Only these lines are needed: the first line of the entries below through the line with "interstitially incorporated Ru", each returned exactly.

*** Begin section ***

Simulation summary

interstitially incorporated Ru in amorphous In₂O₃, most stable site in each amorphous cell, cell-averaged; DD-PBE0 on r²SCAN geometries (remark: not checked against measurements; a learned potential made the glass; charge or spin leaves the guest in some cells; an electronic state is unsure; a charge between them is left out, as it didn't stay on the guest); (4+/0) level relative to the valence band maximum: 2.27 eV
wurtzite AlN, N–B defect pair (Nᵢ–B_{Al}), energetically preferred configuration in each charge state; DD-r²SCAN (remark: not checked against measurements); (0/−) level relative to the valence band maximum: 3.25 eV; linear pressure coefficient of ε(0/-1) − E_VBM: 3 meV/GPa; d(E_C − E_T)/dp, 0/-1 level: 41 meV/GPa
monoclinic Al₇BN₈ in Cm, No. 8, substitutional Hf impurity at the B site (HfB), chemically ordered alloy; r²SCAN with HSE06 band edges + a polaron self-interaction correction (remark: spin-orbit coupling matters here, and is left out; less sure for a partly filled d or f shell; the host's gap may be too narrow; this method missed its lab check); (+/0) level relative to the valence band maximum: 4.16 eV; (+/0) level's depth below the conduction band minimum: 0.92 eV
baddeleyite-type HfO₂, interstitial N atom (Nᵢ); G0W0@r²SCAN + r²SCAN relaxation energies (remark: a lower state may be missing; the host's gap may be too narrow; not converged with the cell's size; not checked against measurements); (3+/2+) level relative to the valence band maximum: 0.78 eV; (2+/+) level relative to the valence band maximum: 1.79 eV
wurtzite GaN in P6₃mc, No. 186, Ga antisite on the N site (GaN), net spin moment: 1 μB for charge -1, 0 μB for charge -2; r2SCAN meta-GGA (remark: one charge would lose its carrier to a band; this method missed its lab check); (−/2−) level relative to the valence band maximum: 2.61 eV; (−/2−) level's depth below the conduction band minimum: -0.25 eV
4H-SiC in P63mc, interstitial B; HSE06 hybrid DFT (remark: a lower state may be missing; the host's gap may be too narrow; this method missed its lab check); (3+/2+) level relative to the valence band maximum: 1.02 eV; (3+/2+) level's depth below the conduction band minimum: 2.12 eV; (2+/+) level relative to the valence band maximum: 1.44 eV; (2+/+) level's depth below the conduction band minimum: 1.69 eV; (+/−) level relative to the valence band maximum: 2.63 eV; (+/−) level's depth below the conduction band minimum: 0.51 eV
an extra Ru atom in amorphous La2Si2O7, mean over cells' lowest sites; PBEsol on r²SCAN geometries (remark: not checked against measurements; a learned potential made the glass; this method may prefer other sites); (+/0) level relative to the valence band maximum: 2.47 eV; (0/−) level relative to the valence band maximum: 3.18 eV
rutile (TiO₂), interstitial C atom (Cᵢ); r²SCAN with HSE06 band edges + a polaron self-interaction correction (remark: a lower state may be missing; the host's gap is unsure); (4+/3+) level relative to the valence band maximum: 3.09 eV; (4+/3+) level's depth below the conduction band minimum: 0.29 eV
orthorhombic ZrO₂ in Pca2₁, No. 29, substitutional Ta impurity at the Zr site (TaZr); r²SCAN with HSE06 band edges (remark: spin-orbit coupling matters here, and is left out; less sure for a partly filled d or f shell; the host's gap may be too narrow; this method missed its lab check); (+/0) level relative to the valence band maximum: 4.64 eV; (+/0) level's depth below the conduction band minimum: 0.86 eV; (0/−) level relative to the valence band maximum: 4.89 eV; (0/−) level's depth below the conduction band minimum: 0.61 eV
rutile GeO₂ in P4₂/mnm, No. 136, substitutional Mo impurity at the Ge site (MoGe); r²SCAN with HSE06 band edges (remark: less sure for a partly filled d or f shell; the host's gap may be too narrow); (2+/+) level relative to the valence band maximum: 1.02 eV; (2+/+) level's depth below the conduction band minimum: 2.73 eV; (+/0) level relative to the valence band maximum: 2.76 eV; (+/0) level's depth below the conduction band minimum: 1.00 eV
single N-for-O substitution in an amorphous oxide with cation composition In:Ga:Zn = 1:3:2, O site originally coordinated by three Ga at 1.86, 1.87 and 2.19 Å and one In at 2.30 Å; r2SCAN meta-GGA (remark: a learned potential made the glass; not checked against measurements, and a related check on crystals missed; one site in one model; includes a lasting rearrangement of the glass); (+/−) level relative to the valence band maximum: 0.85 eV
rutile MgF₂, substitutional Si impurity at the Mg site (SiMg); DD-RSH-CAM (remark: the host's gap may be too wide); (2+/0) level relative to the valence band maximum: 10.46 eV; (2+/0) level's depth below the conduction band minimum: 3.75 eV
triclinic ordered Hf₀.₅Zr₀.₅O₂ in P1̄, No. 2, substitutional La impurity at the Zr site (LaZr), chemically ordered alloy; r²SCAN with HSE06 band edges + a polaron self-interaction correction (remark: less sure for a partly filled d or f shell; a charge may not be stable; the host's gap may be too narrow; this method missed its lab check); (0/−) level relative to the valence band maximum: 1.00 eV; (0/−) level's depth below the conduction band minimum: 4.38 eV
ferroelectric LiTaO3 in R3c, Sn on Li's site; r²SCAN with HSE06 band edges (remark: the host's gap is unsure); (3+/+) level relative to the valence band maximum: 4.06 eV; (3+/+) level's depth below the conduction band minimum: 1.38 eV
quartz (SiO₂) in P3₂21, No. 154, substitutional Na impurity at the Si site (NaSi); r²SCAN with HSE06 band edges (remark: the host's gap may be too narrow; the carriers probably lie mostly on the host's atoms); (+/0) level relative to the valence band maximum: 2.64 eV; (+/0) level's depth below the conduction band minimum: 5.15 eV; (0/−) level relative to the valence band maximum: 3.04 eV; (0/−) level's depth below the conduction band minimum: 4.75 eV
extra Cu atom in organosilicate low-k glass (SiCOH) with one methyl group bonded to each Si, most stable site in each amorphous cell, cell-averaged; r²SCAN+rVV10 on r²SCAN geometries (remark: not checked against measurements; the glass is a bond-switching model); (+/−) level relative to the valence band maximum: 3.77 eV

First-principles data

[optB88-vdW//r²SCAN+rVV10] methylated amorphous SiO2 (a model of SiOCH), with 2.8 Si-CH3 and 1.4 OH per nm², reaction BuCCH → C6H9* + H* (by C-H scission, opening one of the surface's Si-O bonds; BuCCH = 1-hexyne), 1.45 nm² cell (remark: r2SCAN+rVV10 missed its lab check on barriers; one patch of a glass that a learned potential made; the slab may have a lower form): activation barrier (from the adsorbed state) = 2.57 eV, transition-state energy (relative to the separated reactants) = 1.59 eV
[LAK on r²SCAN geometries] amorphous InGaZnO_x (In/Ga/Zn molar ratio 1/3/6), Ga atom (bonded to 4 O at 1.82 to 1.89 Å), defect-free, quenched sample 1 (remark: such values missed their lab check; a learned potential made the glass; the sign means little, as η is near 1): quadrupole coupling C_Q of ⁷¹Ga = 22.3 MHz
[PBEsol ΔSCF on r²SCAN+rVV10 geometries] hydroxylated α-Al2O3(0001), with 15.3 bridging OH per nm², surface Al atom (bonded to 5 O; 1.4 Å below the adsorbate-free surface's top heavy atom) beside intact adsorbed PF5, coverage 0.73 per nm² (remark: its lab check passed, but had no case like this; its calibration, in a metal, may not carry over; at best metastable, as a reacted form is lower; a bond of the surface opens): core-level Al 2p3/2 binding energy (from the vacuum level of the adsorbate-free surface, calibrated to one measured line) = 77.83 eV
[optB88-vdW//rev-vdW-DF2] H2O adsorbed on Mo(110) with an F precoverage of 10.7 nm⁻², 1.12 nm² cell (remark: the same calculation in rev-vdW-DF2 missed its lab check on clean surfaces; the layer has a lower arrangement that the search missed): adsorption energy (negative if bound) = -1.00 eV, change in adsorption energy from the clean surface (positive if weaker) = -0.31 eV
[BEEF-vdW on rev-vdW-DF2 geometries] bare Co(0001), ordered monolayer of the alkyne C6H10 (R-C≡CH → RCC* + ½ H2, R = butyl), 4.76 molecules per nm², 1 per cell (remark: this kind of calculation missed its lab check; such changes were mostly too negative): change in work function on coating = -1.18 eV
[DD-PBE0 on HSE06 geometries] bixbyite In2O3, substitutional Ca impurity at the In site (Ca_In), charge +1, spin 1, on the In site with 6 O at a mean 2.18 Å, about Ci symmetry, nucleus: In with 6 O at 2.14 to 2.20 Å, 2.15 Å from the atom with the most spin, mean of 2 alike (remark: a lower, rearranged state exists; the isotropic part lacks core polarization): isotropic ¹¹⁵In hyperfine coupling a = -76.8 MHz, axial ¹¹⁵In hyperfine coupling b (A∥ = a + 2b) = -1.97 MHz
[DFT-r2SCAN] orthorhombic TiSi2 (space group Cmcm, #63), isolated [100] wire in vacuum, 0.55 nm in diameter,, 6 atoms per repeat, as Ti2Si4, 300 K, current along the wire (remark: not checked against measurements; magnetic here, unlike the bulk, perhaps spuriously): ballistic conductance (Fermi level shifted by -0.2 eV) = 2.51 G₀, ballistic conductance (Fermi level shifted by -0.1 eV) = 1.54 G₀, ballistic conductance (Fermi level shifted by +0.1 eV) = 1.58 G₀, ballistic conductance (Fermi level shifted by +0.2 eV) = 1.49 G₀
[DFT-r2SCAN] a-InGaZnO4 model prepared by cooling at 270 K/ps, O atom (bonded to 2 In and 1 Zn; 3.18 Å from the defect) at an O vacancy (charge 0; the missing O was bonded to 1 In and 2 Zn; nearest metals Zn at 1.4 Å, In at 1.7 Å, Zn at 1.8 Å, In at 3.2 Å and Zn at 3.5 Å) (remark: not checked against measurements; a learned potential made the glass; the structure isn't a minimum in HSE06; with the core hole its sign may differ): initial-state O 1s binding-energy shift (relative to its element's mean in the defect-free film) = -0.07 eV, initial-state O 1s binding-energy shift (relative to the same atom without the defect) = 0.07 eV
[r²SCAN+rVV10] clean Si(001)-2×1, with its top layer of Ge, reaction Pb (adatom) + Ge (top layer) → Pb (top layer) + Ge (adatom) (incorporation of an adatom), 2.36 nm² cell: mean length of the Pb atom's bonds to the host (as an adatom) = 2.87 Å, mean length of the Pb atom's bonds to the host (in the top layer) = 2.79 Å
[r²SCAN+rVV10] w-ZnO:Ca with Ca at 41.7% of cation sites, stress-free, one quasi-random Zn28Ca20O48 cell, single domain: clamped-ion piezoelectric constant e33 = -0.39 C/m², internal-strain part of the piezoelectric constant e33 = 2.73 C/m², clamped-ion elastic constant C33 = 212 GPa
[DFT-r2SCAN] amorphous Ga-Zn-O with Ga:Zn = 1:2, Ga atom (neighbours O at 1.80, 1.85, 1.86 and 1.87 Å; nearest metal Zn at 2.72 Å), defect-free, quenched sample 2 (remark: not checked against measurements; a learned potential made the glass): initial-state Ga 1s binding-energy shift (relative to its element's mean in the defect-free film) = -0.63 eV
[r²SCAN+rVV10] fluorine-terminated m-HfO2(-111) with a F surface density of 18.3 nm⁻², reaction Hf* + F* + HNMe2(g) → Hf(NMe2)* + HF(g) at a top Hf atom (originally bonded to already come out onto the surface, 6.3 Å from its site, and has 6 F), in a rebuilt form of the surface, 1.31 nm² cell (remark: not checked against measurements; the surface has many rebuilt forms, and lower ones may exist; the surface is metastable, as it has a lower form): reaction energy of the ligand's uptake = 0.95 eV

*** End section ***

ANSWER BELOW:
Simulation summary

interstitially incorporated Ru in amorphous In₂O₃, most stable site in each amorphous cell, cell-averaged; DD-PBE0 on r²SCAN geometries (remark: not checked against measurements; a learned potential made the glass; charge or spin leaves the guest in some cells; an electronic state is unsure; a charge between them is left out, as it didn't stay on the guest); (4+/0) level relative to the valence band maximum: 2.27 eV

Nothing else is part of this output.